- **What is needed**:
Using the material below, copy every line where "Pmmm" appears.

+===+

Properties predicted by machine learning for real and hypothetical materials (not simulated directly)

ThBi (Fm-3m, No. 225)
functional: ML-r2SCAN
Pugh ratio (K/G): 2.65

NiGa3Zn4 (I4/mmm, No. 139)
functional: ML-r2SCAN
Pugh ratio (K/G): 3.37

Sc3Mn3In3Fe2Ni4Rh5 (Pmmm, No. 47)
functional: ML-r2SCAN
Pugh ratio (K/G): 2.19

Sc2Cu7Sn2Au3 (P-4m2, No. 115)
functional: ML-r2SCAN
Pugh ratio (K/G): 3.36

Sr3Dy4S3O6 (R32, No. 155)
functional: ML-r2SCAN
Pugh ratio (K/G): 2.05

Ti3NiSb3 (R-3m)
functional: ML-r2SCAN
Pugh ratio (K/G): 1.85

Ti2SiMoW (R3m, No. 160)
functional: ML-r2SCAN
Pugh ratio (K/G): 2.33

ScPd18Pb9 (Cmmm, No. 65)
functional: ML-r2SCAN
Pugh ratio (K/G): 3.96

Ba3AlGaSb2P2 (P4mm)
functional: ML-r²SCAN+rVV10
Pugh ratio (K/G): 2.02

CaH2 (P4_2/mnm, No. 136)
functional: ML-r2SCAN
Pugh ratio (K/G): 1.62

Ta8ZnCo2GeC3 (P-6m2, No. 187)
functional: ML-r2SCAN
Pugh ratio (K/G): 2.09

Y2OW (P4/nmm, No. 129)
functional: ML-r2SCAN
Pugh ratio (K/G): 1.74

Sr3Pd (Cmcm, No. 63)
functional: ML-r2SCAN
Pugh ratio (K/G): 1.85

Ca4Zn3 (I4/mmm, No. 139)
functional: ML-r2SCAN
Pugh ratio (K/G): 1.51

Zr8Al5Co3Ge3 (P6_3, No. 173)
functional: ML-r2SCAN
Pugh ratio (K/G): 1.63

Ca2TiNbO6 (P2_1/m, No. 11)
functional: ML-r²SCAN+U
Pugh ratio (K/G): 1.96

SrGa2HfO6 (R3)
functional: ML-r2SCAN
Pugh ratio (K/G): 2.34

Ba2SnBiAs (P2_1/m, No. 11)
functional: ML-r²SCAN+rVV10
Pugh ratio (K/G): 3.58

Ce2Mg3Al14Ag3 (C2/m)
functional: ML-r2SCAN
Pugh ratio (K/G): 1.83

V4AlSnN2 (P-6m2)
functional: ML-r2SCAN
Pugh ratio (K/G): 1.50

AgCrGeSe3 (Cmcm, No. 63)
functional: ML-r2SCAN
Pugh ratio (K/G): 2.03

TiPd12Pt3 (Pmmm, No. 47)
functional: ML-r2SCAN
Pugh ratio (K/G): 3.29

Ti5Rh6In (P2/m, No. 10)
functional: ML-r2SCAN
Pugh ratio (K/G): 2.68

LaBiMo2S8 (P-1, No. 2)
functional: ML-r²SCAN+rVV10
Pugh ratio (K/G): 1.98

+===+

- **Task answer**:
Sc3Mn3In3Fe2Ni4Rh5 (Pmmm, No. 47)
TiPd12Pt3 (Pmmm, No. 47)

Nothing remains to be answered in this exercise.